Look through the material below for "combination". Copy every line that contains it.

*** Dataset excerpts

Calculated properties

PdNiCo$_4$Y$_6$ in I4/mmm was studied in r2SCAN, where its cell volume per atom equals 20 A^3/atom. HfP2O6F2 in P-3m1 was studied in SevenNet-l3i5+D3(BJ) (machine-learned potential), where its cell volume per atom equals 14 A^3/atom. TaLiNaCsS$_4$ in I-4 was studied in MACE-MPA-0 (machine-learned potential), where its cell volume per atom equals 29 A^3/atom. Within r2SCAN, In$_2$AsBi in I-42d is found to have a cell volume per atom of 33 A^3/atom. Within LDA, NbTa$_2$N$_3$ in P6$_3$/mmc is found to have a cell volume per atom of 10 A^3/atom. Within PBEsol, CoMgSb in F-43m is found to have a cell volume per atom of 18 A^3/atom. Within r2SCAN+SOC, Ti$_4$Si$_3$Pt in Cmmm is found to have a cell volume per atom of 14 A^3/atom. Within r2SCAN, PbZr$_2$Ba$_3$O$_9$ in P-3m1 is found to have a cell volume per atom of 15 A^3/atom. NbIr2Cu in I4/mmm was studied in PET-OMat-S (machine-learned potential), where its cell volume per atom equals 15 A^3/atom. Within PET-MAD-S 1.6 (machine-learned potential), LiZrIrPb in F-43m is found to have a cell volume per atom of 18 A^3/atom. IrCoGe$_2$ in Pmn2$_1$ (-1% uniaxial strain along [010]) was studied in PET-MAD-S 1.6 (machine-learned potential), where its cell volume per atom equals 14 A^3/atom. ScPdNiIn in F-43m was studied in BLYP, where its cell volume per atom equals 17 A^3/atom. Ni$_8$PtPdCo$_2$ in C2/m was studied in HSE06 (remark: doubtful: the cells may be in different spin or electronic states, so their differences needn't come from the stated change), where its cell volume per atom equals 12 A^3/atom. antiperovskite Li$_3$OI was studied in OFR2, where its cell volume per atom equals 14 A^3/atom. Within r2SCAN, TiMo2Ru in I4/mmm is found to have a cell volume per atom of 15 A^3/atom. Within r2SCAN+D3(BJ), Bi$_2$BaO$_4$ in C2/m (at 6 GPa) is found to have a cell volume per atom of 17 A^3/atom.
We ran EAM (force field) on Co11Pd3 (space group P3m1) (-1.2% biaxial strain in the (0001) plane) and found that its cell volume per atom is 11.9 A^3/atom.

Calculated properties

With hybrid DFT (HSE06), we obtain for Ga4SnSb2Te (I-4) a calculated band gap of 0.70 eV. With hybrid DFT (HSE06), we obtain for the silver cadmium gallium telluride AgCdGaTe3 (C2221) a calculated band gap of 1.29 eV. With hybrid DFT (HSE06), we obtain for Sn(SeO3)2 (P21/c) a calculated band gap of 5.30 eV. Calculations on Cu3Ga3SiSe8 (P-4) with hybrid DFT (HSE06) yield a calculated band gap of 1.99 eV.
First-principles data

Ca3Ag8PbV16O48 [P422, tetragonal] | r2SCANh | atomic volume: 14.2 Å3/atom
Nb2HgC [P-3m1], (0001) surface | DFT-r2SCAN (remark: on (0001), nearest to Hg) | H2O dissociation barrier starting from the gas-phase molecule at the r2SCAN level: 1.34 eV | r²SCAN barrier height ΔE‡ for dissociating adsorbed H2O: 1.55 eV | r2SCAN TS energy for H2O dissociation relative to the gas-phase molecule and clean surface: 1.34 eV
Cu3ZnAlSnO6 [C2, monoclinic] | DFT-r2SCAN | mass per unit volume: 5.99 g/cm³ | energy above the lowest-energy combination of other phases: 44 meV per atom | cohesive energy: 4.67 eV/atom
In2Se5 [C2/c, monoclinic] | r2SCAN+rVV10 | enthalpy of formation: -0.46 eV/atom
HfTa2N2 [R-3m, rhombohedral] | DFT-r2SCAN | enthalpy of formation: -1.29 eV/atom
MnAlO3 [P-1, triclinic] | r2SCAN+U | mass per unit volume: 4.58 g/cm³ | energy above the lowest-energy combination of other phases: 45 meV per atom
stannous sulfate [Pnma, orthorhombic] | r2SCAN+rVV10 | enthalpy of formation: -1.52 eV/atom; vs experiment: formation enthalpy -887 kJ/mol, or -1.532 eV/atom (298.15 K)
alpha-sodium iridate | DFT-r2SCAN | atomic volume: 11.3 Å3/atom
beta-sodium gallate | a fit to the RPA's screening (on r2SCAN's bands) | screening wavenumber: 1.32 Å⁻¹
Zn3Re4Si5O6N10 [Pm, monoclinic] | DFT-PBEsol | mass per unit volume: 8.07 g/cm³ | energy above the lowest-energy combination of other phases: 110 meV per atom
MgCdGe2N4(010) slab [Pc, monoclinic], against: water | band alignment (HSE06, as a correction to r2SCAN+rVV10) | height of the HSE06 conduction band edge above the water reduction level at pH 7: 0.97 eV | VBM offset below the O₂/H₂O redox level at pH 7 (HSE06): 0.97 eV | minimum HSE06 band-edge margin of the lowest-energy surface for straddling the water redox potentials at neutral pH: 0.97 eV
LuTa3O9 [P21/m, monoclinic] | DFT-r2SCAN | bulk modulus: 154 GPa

******
*** Dataset excerpts

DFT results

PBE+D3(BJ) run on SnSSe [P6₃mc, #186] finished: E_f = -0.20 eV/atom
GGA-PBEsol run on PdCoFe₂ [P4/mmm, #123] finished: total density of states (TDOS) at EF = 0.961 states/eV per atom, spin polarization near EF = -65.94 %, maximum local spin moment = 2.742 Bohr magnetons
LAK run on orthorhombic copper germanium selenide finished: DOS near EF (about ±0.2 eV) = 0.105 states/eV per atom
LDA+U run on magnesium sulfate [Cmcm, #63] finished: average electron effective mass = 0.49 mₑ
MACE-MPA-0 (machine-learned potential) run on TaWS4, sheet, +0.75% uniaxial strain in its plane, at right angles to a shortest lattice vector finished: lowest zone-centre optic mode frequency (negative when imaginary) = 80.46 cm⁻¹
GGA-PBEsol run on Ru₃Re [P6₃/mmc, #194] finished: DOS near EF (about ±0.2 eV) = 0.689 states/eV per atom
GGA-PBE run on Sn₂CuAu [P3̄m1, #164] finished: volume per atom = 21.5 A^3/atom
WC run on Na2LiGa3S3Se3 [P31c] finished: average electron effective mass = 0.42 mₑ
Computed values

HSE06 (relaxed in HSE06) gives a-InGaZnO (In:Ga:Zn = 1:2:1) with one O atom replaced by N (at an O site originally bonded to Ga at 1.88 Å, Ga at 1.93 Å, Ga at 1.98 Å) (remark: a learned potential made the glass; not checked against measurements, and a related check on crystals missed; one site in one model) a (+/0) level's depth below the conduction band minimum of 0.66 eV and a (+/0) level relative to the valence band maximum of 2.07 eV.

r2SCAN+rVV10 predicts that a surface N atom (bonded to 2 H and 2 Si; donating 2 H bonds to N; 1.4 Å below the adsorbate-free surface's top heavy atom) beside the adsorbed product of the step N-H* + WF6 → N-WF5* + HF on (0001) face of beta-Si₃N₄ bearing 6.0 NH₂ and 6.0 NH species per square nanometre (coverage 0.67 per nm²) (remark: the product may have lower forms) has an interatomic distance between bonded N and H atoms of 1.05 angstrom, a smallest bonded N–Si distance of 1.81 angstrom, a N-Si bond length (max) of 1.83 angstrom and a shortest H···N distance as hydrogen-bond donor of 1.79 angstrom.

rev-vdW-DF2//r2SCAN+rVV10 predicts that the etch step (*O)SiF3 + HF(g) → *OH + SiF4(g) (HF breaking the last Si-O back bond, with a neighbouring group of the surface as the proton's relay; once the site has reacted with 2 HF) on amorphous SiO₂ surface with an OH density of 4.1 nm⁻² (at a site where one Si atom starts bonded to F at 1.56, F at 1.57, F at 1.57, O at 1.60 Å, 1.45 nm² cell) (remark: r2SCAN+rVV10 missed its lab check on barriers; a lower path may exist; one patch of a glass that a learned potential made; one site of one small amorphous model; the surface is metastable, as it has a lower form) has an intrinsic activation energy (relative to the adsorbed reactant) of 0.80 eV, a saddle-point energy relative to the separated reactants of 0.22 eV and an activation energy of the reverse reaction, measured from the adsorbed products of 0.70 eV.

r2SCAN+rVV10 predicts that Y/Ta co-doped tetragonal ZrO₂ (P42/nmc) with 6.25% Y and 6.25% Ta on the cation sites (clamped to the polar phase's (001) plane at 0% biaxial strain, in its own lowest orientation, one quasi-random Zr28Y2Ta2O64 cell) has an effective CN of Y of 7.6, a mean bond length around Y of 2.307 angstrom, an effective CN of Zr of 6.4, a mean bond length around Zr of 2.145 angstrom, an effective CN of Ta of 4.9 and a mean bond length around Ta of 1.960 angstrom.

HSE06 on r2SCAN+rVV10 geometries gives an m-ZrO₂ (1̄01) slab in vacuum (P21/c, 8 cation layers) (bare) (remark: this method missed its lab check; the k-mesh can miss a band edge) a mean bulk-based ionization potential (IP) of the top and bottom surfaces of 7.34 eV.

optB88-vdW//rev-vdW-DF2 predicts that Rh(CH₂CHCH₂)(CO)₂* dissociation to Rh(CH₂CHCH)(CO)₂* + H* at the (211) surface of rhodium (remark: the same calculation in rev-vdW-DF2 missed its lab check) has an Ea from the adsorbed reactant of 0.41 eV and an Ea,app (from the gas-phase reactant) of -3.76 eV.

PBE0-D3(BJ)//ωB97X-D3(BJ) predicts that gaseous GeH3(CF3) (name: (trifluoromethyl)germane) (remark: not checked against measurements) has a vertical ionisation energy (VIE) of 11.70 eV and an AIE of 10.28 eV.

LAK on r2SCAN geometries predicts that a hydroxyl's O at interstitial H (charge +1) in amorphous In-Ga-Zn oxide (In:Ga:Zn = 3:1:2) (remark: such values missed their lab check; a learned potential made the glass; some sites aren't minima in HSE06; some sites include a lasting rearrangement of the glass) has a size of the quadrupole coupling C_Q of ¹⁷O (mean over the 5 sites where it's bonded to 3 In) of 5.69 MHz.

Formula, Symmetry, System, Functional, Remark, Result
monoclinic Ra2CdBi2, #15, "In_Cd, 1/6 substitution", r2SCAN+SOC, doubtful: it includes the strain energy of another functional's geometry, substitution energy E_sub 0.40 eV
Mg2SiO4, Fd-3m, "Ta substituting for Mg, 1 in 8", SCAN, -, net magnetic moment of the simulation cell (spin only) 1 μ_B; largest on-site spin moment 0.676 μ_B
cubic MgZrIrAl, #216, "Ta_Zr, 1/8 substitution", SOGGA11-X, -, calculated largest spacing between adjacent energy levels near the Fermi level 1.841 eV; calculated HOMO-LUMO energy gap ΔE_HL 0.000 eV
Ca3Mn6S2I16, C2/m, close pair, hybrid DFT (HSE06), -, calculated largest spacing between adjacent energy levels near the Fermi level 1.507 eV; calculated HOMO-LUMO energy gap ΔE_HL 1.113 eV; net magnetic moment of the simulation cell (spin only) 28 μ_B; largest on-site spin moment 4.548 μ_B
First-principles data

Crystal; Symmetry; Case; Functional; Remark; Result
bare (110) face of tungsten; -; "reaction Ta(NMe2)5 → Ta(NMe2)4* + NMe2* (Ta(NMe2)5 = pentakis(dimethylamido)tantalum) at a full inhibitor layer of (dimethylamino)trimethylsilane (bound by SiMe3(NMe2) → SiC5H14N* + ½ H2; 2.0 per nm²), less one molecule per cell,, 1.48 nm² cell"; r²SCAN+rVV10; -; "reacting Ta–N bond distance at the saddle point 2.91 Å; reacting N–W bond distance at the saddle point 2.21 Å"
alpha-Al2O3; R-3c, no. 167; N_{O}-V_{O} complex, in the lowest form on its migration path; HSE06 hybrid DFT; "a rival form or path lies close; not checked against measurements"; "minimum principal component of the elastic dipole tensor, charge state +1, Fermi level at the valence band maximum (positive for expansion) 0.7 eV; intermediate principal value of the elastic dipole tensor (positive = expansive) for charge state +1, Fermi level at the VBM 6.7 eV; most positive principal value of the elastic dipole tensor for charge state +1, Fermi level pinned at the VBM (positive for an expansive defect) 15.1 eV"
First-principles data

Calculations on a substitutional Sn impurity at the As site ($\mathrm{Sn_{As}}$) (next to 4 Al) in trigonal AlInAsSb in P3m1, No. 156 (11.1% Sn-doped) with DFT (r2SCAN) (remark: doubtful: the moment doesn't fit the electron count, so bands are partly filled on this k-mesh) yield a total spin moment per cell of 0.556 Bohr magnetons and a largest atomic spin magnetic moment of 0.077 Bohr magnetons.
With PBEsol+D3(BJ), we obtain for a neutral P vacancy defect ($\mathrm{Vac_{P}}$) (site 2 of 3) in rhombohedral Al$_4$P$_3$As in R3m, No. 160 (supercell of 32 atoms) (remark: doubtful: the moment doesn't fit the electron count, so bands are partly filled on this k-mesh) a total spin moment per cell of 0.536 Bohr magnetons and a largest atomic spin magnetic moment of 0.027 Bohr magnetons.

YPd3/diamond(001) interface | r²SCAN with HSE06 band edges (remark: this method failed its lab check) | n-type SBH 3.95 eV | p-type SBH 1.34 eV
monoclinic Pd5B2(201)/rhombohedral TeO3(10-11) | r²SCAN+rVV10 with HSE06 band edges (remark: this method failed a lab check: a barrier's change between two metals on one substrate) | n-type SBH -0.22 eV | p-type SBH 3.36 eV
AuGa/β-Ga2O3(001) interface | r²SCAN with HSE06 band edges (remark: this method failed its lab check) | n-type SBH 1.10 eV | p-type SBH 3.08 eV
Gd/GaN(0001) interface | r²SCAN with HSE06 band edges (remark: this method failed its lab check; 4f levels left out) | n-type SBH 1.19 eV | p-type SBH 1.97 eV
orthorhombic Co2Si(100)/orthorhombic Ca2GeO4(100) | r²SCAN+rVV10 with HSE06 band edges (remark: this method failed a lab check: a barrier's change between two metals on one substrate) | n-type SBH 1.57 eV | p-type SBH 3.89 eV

******

Response to the exercise =>
Cu3ZnAlSnO6 [C2, monoclinic] | DFT-r2SCAN | mass per unit volume: 5.99 g/cm³ | energy above the lowest-energy combination of other phases: 44 meV per atom | cohesive energy: 4.67 eV/atom
MnAlO3 [P-1, triclinic] | r2SCAN+U | mass per unit volume: 4.58 g/cm³ | energy above the lowest-energy combination of other phases: 45 meV per atom
Zn3Re4Si5O6N10 [Pm, monoclinic] | DFT-PBEsol | mass per unit volume: 8.07 g/cm³ | energy above the lowest-energy combination of other phases: 110 meV per atom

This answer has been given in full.